:: Work to be completed ::
Print the records again, character for character.

:: Records shown ::
+-------+

Computed values

## Na2O [#224], keeping the Ag2O lattice
DFT (PBEsol) results
elastic constant C11: 47.78 GPa
elastic constant C12: 68.05 GPa
elastic constant C44: 7.84 GPa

DFT results

crystal  symmetry  system  method  substitution energy E$_{sub}$ [eV]
MnRh$_{2}$S$_{4}$  I4$_{1}$/amd, No. 141  Pt atom occupying a Rh lattice site (PtRh), 1 out of 8  BEEF-vdW  0.92
MgScSe$_{2}$  P-3m1, No. 164  S atom occupying a Se lattice site (SSe) (next to 3 Mg and 3 Sc), 1 out of 18  rMS-RPBEl  -0.29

Simulation summary

CsCuNiF5 [Imma] was studied in r2SCAN+U, where its minimum Cu–F interatomic distance equals 1.87 angstrom, its minimum Ni–F interatomic distance equals 2.01 angstrom and its minimum Cs–F interatomic distance equals 2.98 angstrom.
Within r2SCAN, MgPt6Sn [P4/mmm] is found to have a minimum Mg–Pt interatomic distance of 2.78 angstrom, a minimum Pt–Pt interatomic distance of 2.78 angstrom and a minimum Pt–Sn interatomic distance of 2.81 angstrom.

+-------+

:: Output ::
Computed values

## Na2O [#224], keeping the Ag2O lattice
DFT (PBEsol) results
elastic constant C11: 47.78 GPa
elastic constant C12: 68.05 GPa
elastic constant C44: 7.84 GPa

DFT results

crystal  symmetry  system  method  substitution energy E$_{sub}$ [eV]
MnRh$_{2}$S$_{4}$  I4$_{1}$/amd, No. 141  Pt atom occupying a Rh lattice site (PtRh), 1 out of 8  BEEF-vdW  0.92
MgScSe$_{2}$  P-3m1, No. 164  S atom occupying a Se lattice site (SSe) (next to 3 Mg and 3 Sc), 1 out of 18  rMS-RPBEl  -0.29

Simulation summary

CsCuNiF5 [Imma] was studied in r2SCAN+U, where its minimum Cu–F interatomic distance equals 1.87 angstrom, its minimum Ni–F interatomic distance equals 2.01 angstrom and its minimum Cs–F interatomic distance equals 2.98 angstrom.
Within r2SCAN, MgPt6Sn [P4/mmm] is found to have a minimum Mg–Pt interatomic distance of 2.78 angstrom, a minimum Pt–Pt interatomic distance of 2.78 angstrom and a minimum Pt–Sn interatomic distance of 2.81 angstrom.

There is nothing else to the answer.